Exercise aim –
Taking the entries below from the top, restate each line exactly and end with the line containing "Nb9Mo7 [Pm-3m], chromium".

Data provided –
Calculated properties

Cu2PtC6N8H6 [P-3m1], neutral copper vacancy, 69-atom supercell, referenced to the pure elements / r²SCAN+D3(BJ) / defect formation energy: 2.23 eV
Nb9Mo7 [Pm-3m], chromium substitutional on molybdenum (site 2 of 3), site fraction 1/14 / DFT (r2SCAN) / lattice constant a: 6.441 Å / mean distance from the doped site to its 8 nearest neighbours: 2.758 Å / change in volume per atom: -0.660 %
magnesium metasilicate ilmenite, bromine substitutional on oxygen, 4.17% Br doping / hybrid DFT (HSE06) / lattice constant c: 13.97 Å / mean distance from the doped site to its 3 nearest neighbours: 2.399 Å / change in volume per atom: 8.534 %
Hf2Ni12Si7 [P-3], Ge substituting for Si (6-fold site), 1 in 14 / DFT (r2SCAN) / lattice constant a: 9.170 Å / lattice constant c: 3.514 Å / mean distance from the doped site to its 6 nearest neighbours: 2.323 Å / change in volume per atom: 0.521 %
(100) CaRh2GaSi surface [I4mm], 4.1 Å thick / hybrid DFT (HSE06) / calculated band gap: 0.00 eV
Cr2TiW2N5 [P3m1] / TASK / density of states within about 0.4 eV of the Fermi level: 0.585 states/eV per atom
Li7AuN2 [Cmmm], carbon substitutional on nitrogen, site fraction 1/12 / r²SCAN+rVV10 / calculated gap between filled and empty levels: 0.000 eV
Ga7AlP6As2 [Cmm2] / GW (G0W0@HSE06) / calculated widest gap near the Fermi level: 2.058 eV / calculated gap between filled and empty levels: 2.058 eV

Problem solution –
Calculated properties

Cu2PtC6N8H6 [P-3m1], neutral copper vacancy, 69-atom supercell, referenced to the pure elements / r²SCAN+D3(BJ) / defect formation energy: 2.23 eV
Nb9Mo7 [Pm-3m], chromium substitutional on molybdenum (site 2 of 3), site fraction 1/14 / DFT (r2SCAN) / lattice constant a: 6.441 Å / mean distance from the doped site to its 8 nearest neighbours: 2.758 Å / change in volume per atom: -0.660 %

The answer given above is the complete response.